Your task: Repeat exactly the lines from the first line of the records through the line containing "According to HSE06", and nothing more.
======== Study material
At the HSE06 ΔSCF on r²SCAN+rVV10 geometries level, a surface Si atom (bonded to 3 Si, and to S of the adsorbate; 0.2 Å below the adsorbate-free surface's top heavy atom) beside reacted H2S (split into SH (on Si) and H (on Si)) on clean (100) surface of silicon with p(2×2) ordering of buckled dimers (coverage 0.85 per nm²) (remark: its lab check passed, but had no case like this; other products may be lower) shows a core-level Si 2p3/2 binding energy (from the vacuum level of the adsorbate-free surface, calibrated to one measured line) of 104.59 eV and a core-level Si 2p3/2 binding-energy shift (relative to the substrate's own line) of 0.30 eV.

According to HSE06 ΔSCF on r²SCAN+rVV10 geometries, a Si atom (in C6H16NSi; bonded to 2 H and N, and to O of the surface) of reacted SiH3(NiPr2) (split into C6H16NSi (on O) and H (on Si)) on dried amorphous SiO2, with strained, exposed Si and 1.4 free OH per nm² (coverage 0.69 per nm²) (remark: its lab check passed, but had no case like this; one small patch, and a learned potential made the glass; the surface is metastable, as it has a lower form; other products may be lower) has a core-level Si 2p3/2 binding energy (from the vacuum level of the adsorbate-free surface, calibrated to one measured line) of 106.89 eV and a core-level Si 2p3/2 binding-energy shift (relative to the substrate's own line) of -1.96 eV.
When C28H32N6 [P-1] is calculated with r²SCAN+rVV10, the single-crystal elastic constant C24 is -2.4 GPa, the single-crystal elastic constant C25 is 2.3 GPa, the single-crystal elastic constant C26 is 0.1 GPa, the single-crystal elastic constant C34 is 2.1 GPa, the single-crystal elastic constant C35 is -2.8 GPa and the single-crystal elastic constant C36 is -1.1 GPa. We ran r2SCAN on S2SeZn3 [Cc, monoclinic] and found that its single-crystal elastic constant C44 is 29.5 GPa, its single-crystal elastic constant C55 is 29.3 GPa, its single-crystal elastic constant C66 is 38.2 GPa, its single-crystal elastic constant C15 is 12.4 GPa, its single-crystal elastic constant C25 is -12.4 GPa and its single-crystal elastic constant C35 is -0.1 GPa. When Hg2La [P6/mmm, hexagonal] is calculated with r2SCAN, the single-crystal elastic constant C11 is 125 GPa, the single-crystal elastic constant C12 is 49.8 GPa, the single-crystal elastic constant C13 is 43.5 GPa, the single-crystal elastic constant C33 is 51.7 GPa and the single-crystal elastic constant C44 is 20.4 GPa. We ran r²SCAN+U on Sr2FeWO6 [P21/c] and found that its single-crystal elastic constant C11 is 222 GPa, its single-crystal elastic constant C12 is 94.0 GPa, its single-crystal elastic constant C13 is 127 GPa, its single-crystal elastic constant C22 is 190 GPa, its single-crystal elastic constant C23 is 109 GPa and its single-crystal elastic constant C33 is 228 GPa. When Ca2SrTe3 [P-3m1, trigonal] is calculated with r²SCAN+rVV10, the single-crystal elastic constant C11 is 71.9 GPa, the single-crystal elastic constant C12 is 20.3 GPa, the single-crystal elastic constant C13 is 27.2 GPa, the single-crystal elastic constant C33 is 65.7 GPa, the single-crystal elastic constant C44 is 33.2 GPa and the single-crystal elastic constant C14 is 9.8 GPa. When AsS4Y [P-1, triclinic] is calculated with r²SCAN+rVV10, the single-crystal elastic constant C44 is 7.2 GPa, the single-crystal elastic constant C55 is 11.4 GPa, the single-crystal elastic constant C66 is 16.2 GPa, the single-crystal elastic constant C14 is 3.9 GPa, the single-crystal elastic constant C15 is -6.0 GPa and the single-crystal elastic constant C16 is -13.7 GPa.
We ran DFT-r2SCAN on Sc10Ge3Te3 (P-62m) and found that its average Bader charge of Sc is 1.25 e, its average Bader charge of Ge is -2.28 e and its average Bader charge of Te is -1.88 e.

{"compound": "BaPdInGa", "space_group": "R3m", "method": "r2SCAN", "remark": "metallic, and in good metals electrons carry most of the heat", "carrier thermal conductivity at room temperature according to the Wiedemann–Franz law [W m⁻¹ K⁻¹]": 11, "bulk-to-shear modulus ratio": 2.40, "longitudinal wave velocity [km s⁻¹]": 3.48, "speed of sound (transverse waves) [km s⁻¹]": 1.80, "average elastic wave velocity v_m [km s⁻¹]": 2.02, "characteristic Debye temperature Θ [K]": 200, "κ_L,min [W m⁻¹ K⁻¹]": 0.44}
{"compound": "Au6ZnSn", "space_group": "C2/m, #12", "method": "r2SCAN", "5p orbital population per Sn atom (occupied states)": 2.8, "occupied Sn 5p band centre relative to E_F [eV]": -4.18}
{"compound": "Ti2RuPd", "space_group": "P4/mmm, #123", "method": "r2SCAN", "ε_1 at 633 nm": 11, "imaginary part of the dielectric function at 633 nm": 17}
{"compound": "MgCd2Se2S", "space_group": "Cmc21, #36", "method": "r2SCAN+rVV10", "bulk modulus B_0 [GPa]": 56}
{"compound": "dirubidium manganese tetrafluoride (Rb2MnF4)", "space_group": "I4/mmm, #139", "method": "r2SCAN+U", "E_above_hull [meV/atom]": 0.0, "crystal density [g cm⁻³]": 4.03, "measured": "density = 3.987 g/cm³ (K2NiF4 type, X-ray density)"}
{"compound": "Pt6Cu2Al", "space_group": "P42/mnm, #136", "method": "r2SCAN", "unscreened free-electron (Drude) plasma energy [eV]": 4.08, "smallest eigenvalue of the unscreened plasma frequency tensor [eV]": 3.97, "−ε′/ε″ (633 nm)": 0.63, "absorptance averaged over the solar spectrum in the opaque limit [%]": 30, "fraction of daylight transmitted by a 10-nm-thick film [%]": 21, "width of the hyperbolic frequency range [eV]": 0.00}
{"compound": "SrLa2PtO6", "space_group": "P21/c, #14", "method": "r2SCAN", "average volume per atom [Å³ per atom]": 14.6}
{"compound": "CaNiRuAs2", "space_group": "I-4m2, #119", "method": "r2SCAN", "principal EFG component V_zz at the Ca site [×10²¹ V/m²]": -0.51, "η_Q(Ca)": 0.00, "Ca NQCC (absolute value) [MHz]": 0.499, "highest Ca NQR frequency [MHz]": 0.107, "principal EFG component V_zz at the Ni site [×10²¹ V/m²]": 0.69, "η_Q(Ni)": 0.00}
Calculated properties

Cu2SbAs (Amm2) by r2SCAN -> density of states at the Fermi energy including spin-orbit interaction 0.35 per eV per atom
sodium copper indium selenide (NaCuIn₂Se₄) (I-4, no. 82) by r²SCAN+rVV10 shifted to the HSE06 gap -> calculated absorption edge offset above E_g 0.08 eV, energy at which direct absorption first reaches 10 per micrometre 2.48 eV, direct absorption coefficient at 589 nm 7.1 per μm, maximum theoretical PV efficiency for a 0.5-micrometer-thick absorber (direct absorption only) 31.3 %
Hf₄Ir₃Cu intermetallic (Pmm2, no. 25), 193Ir Mössbauer spectrum by r2SCAN -> mean IS (vs. metallic Ir) 1.67 mm/s
Cs3Er2I9 (P63/mmc) by r²SCAN+rVV10 -> ab-plane hole mass 1.4 m₀, effective mass of holes in the c direction 4.4 m₀
yttrium iridium phosphide (YIr₂P₂) (P4/nmm, no. 129) by r2SCAN -> volume per atom 16.1 Å3/atom
potassium dysprosium oxide (KDyO₂) (R-3m, no. 166) by r²SCAN shifted to the HSE06 gap -> ordinary index n_o at 589 nm (E ⊥ c) 1.87, n (E ∥ c, λ = 589 nm) 1.79
Ba2Au4AlGe3 (P-4m2) by r2SCAN -> average partial charge on barium by Bader partitioning 1.30 e, average partial charge on gold by Bader partitioning -1.07 e, average partial charge on aluminum by Bader partitioning 1.46 e, average partial charge on germanium by Bader partitioning 0.07 e
calcium cerium thorium phosphide (Ca₃Ce₂ThP₆) (C2/m, no. 12) by r²SCAN+rVV10 -> mean Ca Bader volume 14.0 Å³, mean Ce Bader volume 19.6 Å³, mean Th Bader volume 22.0 Å³, mean P Bader volume 32.4 Å³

DFT results

According to DFT (r2SCAN), orthorhombic Nb2CN (Pnnm) (remark: doubtful: it includes the strain energy of another functional's geometry) has an excess enthalpy over a mechanical mixture of P63/mmc NbN and P63/mmc NbC of -9.214 meV atom⁻¹.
compound  symmetry  system  functional  result  expt.
thallium lanthanum selenide TlLaSe2  R-3m  -  r2SCAN+rVV10  atomic volume 31.8 Å3/atom  -
PdGa  P213  -  DFT (r2SCAN)  electrical resistivity of a square nanowire 8 nm wide at room temperature (r2SCAN) 37.1 μΩ·cm  -
ZnGa2SiN4  I-42m  -  hybrid DFT (HSE06)  calculated direct gap E_g^dir 3.99 eV  -
lithium silver telluride Li2Ag4Te3  P21/c  -  r2SCAN+D4  modulus of rigidity 16 GPa; Young's modulus of elasticity 42 GPa  -
tungsten molybdenum oxide WMoO6  Pm  -  evGW0 from r2SCAN  minimum vertical QP gap in eigenvalue-only self-consistent GW with fixed W (evGW0) 4.40 eV  -
VMn2Co3Ge2Si  Amm2  -  DFT (r2SCAN)  mass per unit volume 7.41 g/cm^3; energy above the convex hull of competing phases 23 meV/atom; atomisation energy per atom 4.55 eV per atom; total density of states (TDOS) at E_F 0.20 per eV per atom  -
tetragonal bismuth oxyiodide  -  temperature: 300  r2SCAN+rVV10  lattice thermal conductivity κ_L in the c direction at room temperature from the phonon BTE with the r2SCAN functional 0.57 W/(m·K)  -
LaNiGa2 intermetallic  Cmcm  -  DFT (r2SCAN)  modulus of rigidity 38 GPa; Young's modulus of elasticity 100 GPa  -
indium bromide In3Br4  Pm-3m  -  r2SCAN+rVV10  modulus of rigidity 6 GPa; Young's modulus of elasticity 16 GPa  -
Na4Al3Ge3O12Br  P-43n  -  DFT (r2SCAN)  modulus of rigidity 25 GPa; Young's modulus of elasticity 65 GPa  -
NaBiS2 (sodium bismuth sulfide)  R-3m  -  DFT (r2SCAN)  atomic volume 23.9 Å3/atom  -
gamma-GeTe  Pnma  -  r2SCAN+rVV10  calculated band gap 0.27 eV  GeTe (amorphous): optical gap = 0.7 eV (amorphous)
FeTi3Nb2O12  Cmmm  -  Meep, on r2SCAN+U with the gap of HSE06  extinction ratio of the wire-grid polariser at a wavelength of 248 nm 38.0 dB; wire-grid polarizer transmittance at 248 nm 44 %  -
Pb8NiSi6O21  R-3c  -  hybrid DFT (HSE06)  calculated band gap 4.34 eV  -
Zn2In3VO9  Cmcm  -  hybrid DFT (HSE06)  calculated direct gap E_g^dir 3.64 eV; mass per unit volume 6.29 g/cm^3; energy above the convex hull of competing phases 20 meV/atom  -
Cs5Ag2PO4  P-42m  -  DFT (r2SCAN)  mass per unit volume 4.49 g/cm^3; energy above the convex hull of competing phases 130 meV/atom; atomisation energy per atom 3.43 eV per atom  -
Ti3TaN4  Pm-3m  -  DFT (PBEsol)  net magnetic moment μ 0.00 Bohr magnetons per atom  -
hexagonal niobium diboride  -  -  DFT (r2SCAN)  modulus of rigidity 210 GPa; Young's modulus of elasticity 510 GPa  Young's modulus = 630 GPa
tungsten rhenium carbide WRe8C  R3m  -  DFT (r2SCAN)  mass per unit volume 20.13 g/cm^3; energy above the convex hull of competing phases 134 meV/atom; atomisation energy per atom 7.49 eV per atom; total density of states (TDOS) at E_F 0.72 per eV per atom  -
Ga4SnGeTe2  I-42m  -  r2SCAN+rVV10  K_0 51 GPa  -
Pb2Se7O16  P1  temperature: 300  Boltzmann equation in r2SCAN  average phonon broadening relative to mode frequency at room temperature from the BTE with the r2SCAN functional 11.85 %  -
lithium lutetium molybdenum oxide LiLuMo2O8  I-4  -  MPB, on r2SCAN with the gap of HSE06  shortest anomalous-dispersion wavelength λ_min of a waveguide 614 nm  -
LiAg2SbSeS3  P1  -  DFT (r2SCAN)  ΔH_f -0.44 eV per atom  -
potassium samarium iodide K3SmI6  P21/c  -  HSE06 with independent particles  V_d (HSE06 bands) 19.9; HSE06 high-frequency dielectric constant in the independent-particle approximation 3.45; absorption coefficient α at λ = 193 nm from the HSE06 band structure 41.50 per μm  -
================
Expected answer:
At the HSE06 ΔSCF on r²SCAN+rVV10 geometries level, a surface Si atom (bonded to 3 Si, and to S of the adsorbate; 0.2 Å below the adsorbate-free surface's top heavy atom) beside reacted H2S (split into SH (on Si) and H (on Si)) on clean (100) surface of silicon with p(2×2) ordering of buckled dimers (coverage 0.85 per nm²) (remark: its lab check passed, but had no case like this; other products may be lower) shows a core-level Si 2p3/2 binding energy (from the vacuum level of the adsorbate-free surface, calibrated to one measured line) of 104.59 eV and a core-level Si 2p3/2 binding-energy shift (relative to the substrate's own line) of 0.30 eV.

According to HSE06 ΔSCF on r²SCAN+rVV10 geometries, a Si atom (in C6H16NSi; bonded to 2 H and N, and to O of the surface) of reacted SiH3(NiPr2) (split into C6H16NSi (on O) and H (on Si)) on dried amorphous SiO2, with strained, exposed Si and 1.4 free OH per nm² (coverage 0.69 per nm²) (remark: its lab check passed, but had no case like this; one small patch, and a learned potential made the glass; the surface is metastable, as it has a lower form; other products may be lower) has a core-level Si 2p3/2 binding energy (from the vacuum level of the adsorbate-free surface, calibrated to one measured line) of 106.89 eV and a core-level Si 2p3/2 binding-energy shift (relative to the substrate's own line) of -1.96 eV.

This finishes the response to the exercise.